What needs to be done
When a line in the listing below contains the word "covered", return a copy of that line.

Working data

Estimated by a model fitted to DFT

With estimated r2SCAN+rVV10, we obtain for P6₃/mmc ScTe(101̄1) with a P6/mmm NbAu₂(101̄0) overlayer a W_sep of 2.6 J m⁻².
Calculations on P2₁/m ZrS₃(001) with a P6₃/mmc Re(101̄0) overlayer with estimated r2SCAN+rVV10 (remark: this method failed a lab check: work of separation) yield a W_sep of 2.24 J m⁻².
Calculations on Pnma Cr3C(011) on Pnma ZrGe(110) with estimated r2SCAN+rVV10 yield a W_sep of 3.89 J m⁻².
With estimated r2SCAN+rVV10, we obtain for Pmc21 AlGaN2(010) [wurtzite (10-10)] on R-3m RbHoS2(10-11) a W_sep of 0.72 J m⁻².
With estimated r2SCAN+rVV10, we obtain for CuZn(110) on rhenium trioxide-type ReO₃(110) (remark: this method has passed no lab check, and failed one on pairs that react) a W_sep of 1.09 J m⁻².
With estimated r2SCAN+rVV10, we obtain for R3̄m HgIn(011̄2) with an I4₁md NbP(001) overlayer a W_sep of 2.55 J m⁻².
Calculations on P6₃mc CdS(101̄0) with a Cmc2₁ Cs₂Se₃(110) overlayer with estimated r2SCAN+rVV10 yield a W_sep of 0.47 J m⁻².
With estimated r2SCAN+rVV10, we obtain for P6₃/mmc Nb₄AlC₃(0001) with a P4/mbm Mo₃B₂(110) overlayer a W_sep of 5.54 J m⁻².
With estimated r2SCAN+rVV10, we obtain for P6₃/mcm Hf₅Al₃N(101̄0) with a Fm3̄m Au(100) overlayer a W_sep of 3.72 J m⁻².
Calculations on Pnma Sb₂Se₃(101) with a Fm3̄m Co₂MnSi(110) overlayer with estimated r2SCAN+rVV10 (remark: this method failed a lab check: work of separation) yield a W_sep of 1.81 J m⁻².
Calculations on F-43m ZnS(111)A on Fm-3m SrCl2(111) with estimated r2SCAN+rVV10 yield a W_sep of 0.23 J m⁻².
Calculations on P3̄m1 ZrSe₂(0001) with a Pnma HfSi(001) overlayer with estimated r2SCAN+rVV10 (remark: this method failed a lab check: work of separation) yield a W_sep of 0.97 J m⁻².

Surrogate-model predictions

Formula  Case  Theory  Remark  Transition level below conduction band (+7/+5) [eV]
c-indium oxide  tungsten–tellurium complex (W_{In}–Te_{O})  ML-predicted HSE  shallow levels aren't counted  2.49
Estimates for ideal, clean interfaces

Formula & Functional & Remark & Work of separation [J m⁻²] \\
\hline
cubic Nb3Ge (110)/monoclinic Zn3Mo2O9 (001) interface & estimated r2SCAN+rVV10 & this method failed a lab check: work of separation & 2.4 \\
hexagonal Dy (0001)/6H SiC (10-10) interface & estimated r2SCAN+rVV10 & this method failed a lab check: work of separation & 4.13 \\
Pnma HfSi(210) on Pnma NiGe(001) & estimated r2SCAN+rVV10 & - & 2.93 \\
ilmenite-structured MgTiO3 (0001) with a Ti (0001) overlayer & estimated r2SCAN+rVV10 & this method failed a lab check: a work of adhesion's change between two substrates & 2.53 \\
tetragonal YVO4 (100)/hexagonal ZnO (10-10) interface & estimated r2SCAN+rVV10 & - & 0.73 \\
hexagonal MoP (10-10)/rhombohedral Bi (0001) interface & estimated r2SCAN+rVV10 & - & 0.79 \\
P63/mmc Zr(0001) on Immm Nb3B4(001) & estimated r2SCAN+rVV10 & - & 4.29 \\
hexagonal AlB2 (10-11)/monoclinic TaAs2 (20-1) interface & estimated r2SCAN+rVV10 & - & 1.91 \\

Estimated by a model fitted to DFT

surrogate HSE predicts that the Sc(Si)–Zr(Si) complex in quartz (SiO₂) in P3₂21 has a pairing energy (Fermi energy at the conduction band edge, positive = bound) of -0.46 eV. ML-HSE predicts that the Be(Si)–Zn(C) complex in zincblende SiC has a pairing energy (Be(Si)⁻¹ + Zn(C)⁰ ⇌ (Be(Si)–Zn(C))⁻¹, positive = bound) of 2.23 eV. surrogate HSE predicts that Pd migration by the interstitial mechanism in ZrSiO4 in I41/amd (zircon-type, charge +2) has a migration barrier of 0.88 eV. surrogate HSE predicts that diffusion of interstitial Mn in ordered ferroelectric Hf₀.₅Zr₀.₅O₂ (3+ charge state) has a migration barrier of 2.25 eV. ML-predicted HSE gives the Be(Hf)–Cd(Hf) complex in monoclinic HfO₂ (remark: shallow levels aren't counted) a transition level ε(-2/-4) measured from the VBM of 2.14 eV. ML-estimated HSE predicts that Cu migration by the interstitial mechanism in BeO in P63mc (wurtzite, charge +2) has a migration barrier of 1.09 eV. ML-predicted HSE gives the Hf(Mg)–Ti(Mg) complex in MgO (remark: shallow levels aren't counted) a transition level ε(+3/+2) measured from the VBM of 3.88 eV. estimated HSE predicts that Al on Si's site next to K on Si's site in HfSiO4 in I41/amd has a pairing energy (Al(Si)⁻¹ + K(Si)⁰ ⇌ (Al(Si)–K(Si))⁻¹, positive = bound) of 0.43 eV. surrogate HSE predicts that the V(In)–Feᵢ complex in InP has a pairing energy (V(In)⁻³ + Feᵢ⁺¹ ⇌ (V(In)–Feᵢ)⁻², positive = bound) of 1.91 eV. ML-estimated HSE predicts that the Mo(Ga)–Beᵢ complex in GaN has a pairing energy (Mo(Ga)⁰ + Beᵢ⁺² + e⁻ ⇌ (Mo(Ga)–Beᵢ)⁺¹, positive = bound) of 1.03 eV. surrogate HSE predicts that the P(O)–Ti(Ga) complex in monoclinic Ga₂O₃ has a pairing energy (Fermi energy at the conduction band edge, positive = bound) of -0.14 eV. ML-estimated HSE gives the Feᵢ–Oᵢ complex in Si a pairing energy (Feᵢ⁺¹ + Oᵢ⁰ ⇌ (Feᵢ–Oᵢ)⁺¹, positive = bound) of 0.44 eV.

Surrogate-model predictions

Pt on C's site next to interstitial Na in 3C-SiC (F-43m) was studied in ML-estimated HSE06, where its binding energy (positive if they attract) (Pt_C(0) + Na_i(+1) → Pt_C–Na_i(+1)) equals 0.53 eV. Within ML-HSE06, a defect pair of H at an interstitial site and a Ti dopant on a Hf site (H_i–Ti_Hf) in monoclinic hafnia (#14) (remark: shallow levels aren't counted) is found to have a transition level below conduction band (0/-2) of 1.3 eV.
Calculated results with some random noise added

Within approximate HSE06, the nearest-neighbour configuration of a single F interstitial and the H_i defect in monoclinic HfO2 (remark: F_i–H_i can rearrange into a lower defect) is found to have a thermodynamic charge transition level (+1/0) from the valence band of 0.75 eV. Sc on Ga's site next to interstitial F in wurtzite GaN was studied in approximate HSE06 (remark: Sc_Ga–F_i(+1) can rearrange into a lower defect; Sc_Ga–F_i can rearrange into a lower defect; the host may rearrange around Sc_Ga–F_i(+1)), where its +1/-1 charge-state transition energy above the VBM equals 0.91 eV. Within approximate HSE06, N in place of one O atom in alpha-quartz GeO2 is found to have an energy of the +1/0 transition above the valence band top of 1.82 eV. Within approximate HSE06, B on C's site next to interstitial F in 4H-SiC (remark: B_C–F_i(+4) may not be converged) is found to have a thermodynamic +4/+2 level above the valence band of 0.59 eV. Within approximate HSE06, substitutional W on the Hf site immediately neighbouring the F_O substitutional defect in HfZrO4 (Pc) (an ordered alloy) is found to have a transition level for +1/0 relative to the VBM of 4.17 eV.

Machine-learning estimates, not calculations

| crystal | functional | remark | work of separation W_sep [J/m^2] |
|---|---|---|---|
| hexagonal Mn5Ge3(10-10)/rhombohedral RbNdS2(10-14) interface | ML-r2SCAN+rVV10 | this method failed a lab check: work of separation | 0.71 |
| I4/mcm CoSn2(100) on P-3m1 Ni2In3(10-10) | ML-r2SCAN+rVV10 | - | 2.1 |
| Fd-3m La2Zr2O7(110) on R-3c LaAlO3(11-20) | ML-r2SCAN+rVV10 | - | 1.15 |
| orthorhombic MoGe2(100)/tetragonal MgF2(110) interface | ML-r2SCAN+rVV10 | this method failed a lab check: work of separation | 0.35 |
| tetragonal NbAs(001)/monoclinic BiVO4(010) interface | ML-r2SCAN+rVV10 | this method failed a lab check: work of separation | 2.32 |
| delafossite PtCoO2(01-12)/orthorhombic Ba2ZnAs2(110) interface | ML-r2SCAN+rVV10 | this method failed a lab check: work of separation | 1.14 |
| D8m W5Si3(110)/hexagonal BN(0001) interface | ML-r2SCAN+rVV10 | this method failed a lab check: work of separation | 0.46 |
| CuPd(110) on GaPO4(01−12) (berlinite structure) | ML-r2SCAN+rVV10 | this method failed a lab check: a work of adhesion's change between two substrates | 0.83 |
| orthorhombic CaBr2(010)/orthorhombic BaPdS2(110) interface | ML-r2SCAN+rVV10 | - | 0.41 |
| Fm-3m ThP(100) on P63/mmc Ti2InN(10-10) | ML-r2SCAN+rVV10 | - | 1.29 |
| P4132 Ta3Al2C(110) on Fm-3m Rb2O(110) | ML-r2SCAN+rVV10 | this method failed a lab check: work of separation | 2.02 |
| Fd-3m LuRh2(111) on Fd-3m TiW(111) [bcc (111)] | ML-r2SCAN+rVV10 | - | 5.46 |
| orthorhombic FeSe2(010)/α-GaGeTe(0001) interface | ML-r2SCAN+rVV10 | - | 0.31 |
| cubic TbNiSb(100)/cubic NaBr(100) interface | ML-r2SCAN+rVV10 | - | 0.49 |
| hexagonal LaCu2(0001)/B2 NdCd(111) interface | ML-r2SCAN+rVV10 | - | 2.39 |
| hexagonal Ti(10-11)/cubic ZrO2(111) interface | ML-r2SCAN+rVV10 | this method failed a lab check: work of separation | 2.63 |
| R-3m Ba3P2O8(0001) on Pnma PbBr2(001) | ML-r2SCAN+rVV10 | - | 0.29 |
| tetragonal SrGa4(103)/orthorhombic CaBr2(010) interface | ML-r2SCAN+rVV10 | this method failed a lab check: work of separation | 0.39 |
| cubic Ca3BiN(110)/anti-K2NiF4-type Ca4Bi2O(001) interface | ML-r2SCAN+rVV10 | - | 0.58 |
| cubic RuAl(100)/tetragonal CuGaS2(110) interface | ML-r2SCAN+rVV10 | this method failed a lab check: work of separation | 3.33 |
| I41/amd YSi2(001) on P6/mmm LaZn5(0001) | ML-r2SCAN+rVV10 | - | 2.37 |
| orthorhombic PbCl2(100)/half-Heusler TaRuSb(110) interface | ML-r2SCAN+rVV10 | - | 1.18 |
| face-centered cubic Al(110)/tetragonal MoSi2(110) interface | ML-r2SCAN+rVV10 | - | 2.41 |
| cubic ThN(100)/β-Ta2N(10-10) interface | ML-r2SCAN+rVV10 | - | 4.3 |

Calculated results with some random noise added

monoclinic ZrO2 (P21/c), nearest-neighbor pair of Hf substituting for Zr and Ca at a Zr site by approximate HSE06 (remark: the host may rearrange around Ca_Zr–Hf_Zr(0)) => location of ε(0/-2) above the valence band edge 0.79 eV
Rough figures, taken from calculations and perturbed at random

Calculations on the Hf_Al substitutional defect paired with the N_O substitutional defect at nearest-neighbour distance in rhombohedral LaAlO3 in R-3c with approximate HSE06 yield a ε(+2/0) referenced to the valence band edge of 1.35 eV. With approximate HSE06, we obtain for a complex of a single O interstitial and interstitial O at nearest-neighbour separation in monoclinic ZrO2 in P21/c an energy released by the reaction O_i(0) + O_i(+2) → O_i–O_i(+2) of -0.03 eV. Calculations on Ga substituting for Cd directly beside Ga on the Cd sublattice in zinc-blende CdTe in F-43m with approximate HSE06 yield a binding energy (positive if they attract) (Ga_Cd(+1) + Ga_Cd(+1) → Ga_Cd–Ga_Cd(+2)) of 0.09 eV. Calculations on a nearest-neighbor pair of an extra, interstitial hydrogen atom and magnesium on the titanium site in anatase TiO2 with approximate HSE06 (remark: the host may rearrange around Mg_Ti–H_i(+1)) yield a +1/-1 charge-state transition energy above the VBM of 0.73 eV.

Surrogate-model predictions

ML-predicted r²SCAN+rVV10 gives a F-43m NbRuSb(100)/F-43m ZnTe(110) stack a work per unit area to separate the interface into two free surfaces of 1 J/m^2.
ML-predicted r²SCAN+rVV10 predicts that a Cmcm CaAg(010)/P6422 TaSi2(10-10) stack has a work per unit area to separate the interface into two free surfaces of 2.1 J/m^2.
ML-predicted r²SCAN+rVV10 gives Fm-3m ZrB12(110) on Pm-3m Cu3Au(110) a work per unit area to separate the interface into two free surfaces of 3.6 J/m^2.
ML-predicted r²SCAN+rVV10 predicts that an I4/mmm In(001)/Fm-3m NdTe(100) stack has a work per unit area to separate the interface into two free surfaces of 1 J/m^2.
ML-predicted r²SCAN+rVV10 gives an Imma BaAg2(112)/P4/mmm MnIr(112) stack a work per unit area to separate the interface into two free surfaces of 2.3 J/m^2.
ML-predicted r²SCAN+rVV10 predicts that a Pmn21 Cu2HgSiSe4(110)/R-3 CrBr3(0001) stack has a work per unit area to separate the interface into two free surfaces of 0.2 J/m^2.
ML-predicted r²SCAN+rVV10 gives a Pmn21 WTe2(001)/Pm-3m Na3OCl(110) stack (remark: this method failed a lab check: work of separation) a work per unit area to separate the interface into two free surfaces of 0.4 J/m^2.
ML-predicted r²SCAN+rVV10 predicts that a P4/mmm Sr2Nb5O9(001)/I-42d CdSiAs2(110) stack (remark: this method failed a lab check: work of separation) has a work per unit area to separate the interface into two free surfaces of 1.1 J/m^2.
ML-predicted r²SCAN+rVV10 gives a Fm-3m VH2(110)/Fm-3m Rb2O(111) stack (remark: this method failed a lab check: work of separation) a work per unit area to separate the interface into two free surfaces of 0.5 J/m^2.
ML-predicted r²SCAN+rVV10 predicts that a R-3m KNdS2(0001)/P42/mnm GeO2(100) stack has a work per unit area to separate the interface into two free surfaces of 0.3 J/m^2.
ML-predicted r²SCAN+rVV10 gives R-3m B13C2(01-12) on P42/n Zr3Si(110) a work per unit area to separate the interface into two free surfaces of 5 J/m^2.
ML-predicted r²SCAN+rVV10 predicts that P4/mmm NbIr(100) on P63/mmc Zn(10-10) has a work per unit area to separate the interface into two free surfaces of 3.7 J/m^2.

Surrogate-model predictions

ML-predicted r2SCAN+rVV10 gives tetragonal CuInS2(101) covered by trigonal HfSe2(0001) a work of separation per unit area of 0.2 J/m2.
ML-predicted r2SCAN+rVV10 gives L12 NbRh3(111) covered by tetragonal TaMoN(001) a work of separation per unit area of 2.7 J/m2.
ML-predicted r2SCAN+rVV10 predicts that bcc V(100) covered by monoclinic NbAs2(20-1) has a work of separation per unit area of 3.8 J/m2.
ML-predicted r2SCAN+rVV10 gives cubic BAs(110) covered by zinc-blende ZnTe(110) a work of separation per unit area of 0.7 J/m2.
ML-predicted r2SCAN+rVV10 gives hexagonal NiSb(0001) covered by cubic Ir(111) a work of separation per unit area of 4.1 J/m2.
ML-predicted r2SCAN+rVV10 predicts that rhombohedral Cs2O(10-14) covered by cubic LaMg(100) (remark: this method failed a lab check: work of separation) has a work of separation per unit area of 1.4 J/m2.
ML-predicted r2SCAN+rVV10 gives hexagonal Zr(10-11) covered by CaCu5-type YCo5(11-21) a work of separation per unit area of 4.2 J/m2.
ML-predicted r2SCAN+rVV10 predicts that tetragonal Ti5Si4(001) covered by tetragonal Ta2Se(001) has a work of separation per unit area of 1.3 J/m2.
ML-predicted r2SCAN+rVV10 predicts that P63/mmc Be(0001) on Fd-3m YRh2(111) has a work of separation per unit area of 3.1 J/m2.
ML-predicted r2SCAN+rVV10 predicts that tetragonal Ir3Si(101) covered by β-Ta2N(0001) has a work of separation per unit area of 6.7 J/m2.
ML-predicted r2SCAN+rVV10 gives cubic Ca3SnO(110) covered by rock-salt InTe(110) (remark: this method failed a lab check: work of separation) a work of separation per unit area of 1.2 J/m2.
ML-predicted r2SCAN+rVV10 predicts that P-4m2 CdZnTe2(100) [zincblende (110)] on Pnma LaYO3(001) has a work of separation per unit area of 1.1 J/m2.
ML-predicted r2SCAN+rVV10 gives P63/mmc Ru(0001) on Fm-3m ScS(100) a work of separation per unit area of 2.5 J/m2.
ML-predicted r2SCAN+rVV10 gives orthorhombic NiSi(001) covered by tetragonal CoSn2(101) a work of separation per unit area of 1.9 J/m2.
ML-predicted r2SCAN+rVV10 predicts that hcp Er(0001) covered by cubic VH2(111) has a work of separation per unit area of 2.8 J/m2.
ML-predicted r2SCAN+rVV10 predicts that a Ce(111) coating on HfGeO4(001) (scheelite structure) (remark: this method failed a lab check: a work of adhesion's change between two substrates) has an interface separation energy of 2.8 J/m2.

Machine-learning estimates, not calculations

When P63mc InN(0001)B on R3m InSe(0001) is calculated with ML-estimated r2SCAN+rVV10, the W_sep is 0.37 J/m².
When Cu2ZnGeTe4 (100) on top of cubic cadmium selenide (100) is calculated with ML-estimated r2SCAN+rVV10, the W_sep is 1.55 J/m².
When Pm-3m Fe4N(100) on Fm-3m Au(100) is calculated with ML-estimated r2SCAN+rVV10, the W_sep is 3.97 J/m².
We ran ML-estimated r2SCAN+rVV10 on gold (111)/B-terminated dimolybdenum boride (001) (remark: this method has passed no lab check, and failed one on pairs that react) and found that its W_sep is 2.79 J/m².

Answer for this exercise
ML-predicted r2SCAN+rVV10 gives tetragonal CuInS2(101) covered by trigonal HfSe2(0001) a work of separation per unit area of 0.2 J/m2.
ML-predicted r2SCAN+rVV10 gives L12 NbRh3(111) covered by tetragonal TaMoN(001) a work of separation per unit area of 2.7 J/m2.
ML-predicted r2SCAN+rVV10 predicts that bcc V(100) covered by monoclinic NbAs2(20-1) has a work of separation per unit area of 3.8 J/m2.
ML-predicted r2SCAN+rVV10 gives cubic BAs(110) covered by zinc-blende ZnTe(110) a work of separation per unit area of 0.7 J/m2.
ML-predicted r2SCAN+rVV10 gives hexagonal NiSb(0001) covered by cubic Ir(111) a work of separation per unit area of 4.1 J/m2.
ML-predicted r2SCAN+rVV10 predicts that rhombohedral Cs2O(10-14) covered by cubic LaMg(100) (remark: this method failed a lab check: work of separation) has a work of separation per unit area of 1.4 J/m2.
ML-predicted r2SCAN+rVV10 gives hexagonal Zr(10-11) covered by CaCu5-type YCo5(11-21) a work of separation per unit area of 4.2 J/m2.
ML-predicted r2SCAN+rVV10 predicts that tetragonal Ti5Si4(001) covered by tetragonal Ta2Se(001) has a work of separation per unit area of 1.3 J/m2.
ML-predicted r2SCAN+rVV10 predicts that tetragonal Ir3Si(101) covered by β-Ta2N(0001) has a work of separation per unit area of 6.7 J/m2.
ML-predicted r2SCAN+rVV10 gives cubic Ca3SnO(110) covered by rock-salt InTe(110) (remark: this method failed a lab check: work of separation) a work of separation per unit area of 1.2 J/m2.
ML-predicted r2SCAN+rVV10 gives orthorhombic NiSi(001) covered by tetragonal CoSn2(101) a work of separation per unit area of 1.9 J/m2.
ML-predicted r2SCAN+rVV10 predicts that hcp Er(0001) covered by cubic VH2(111) has a work of separation per unit area of 2.8 J/m2.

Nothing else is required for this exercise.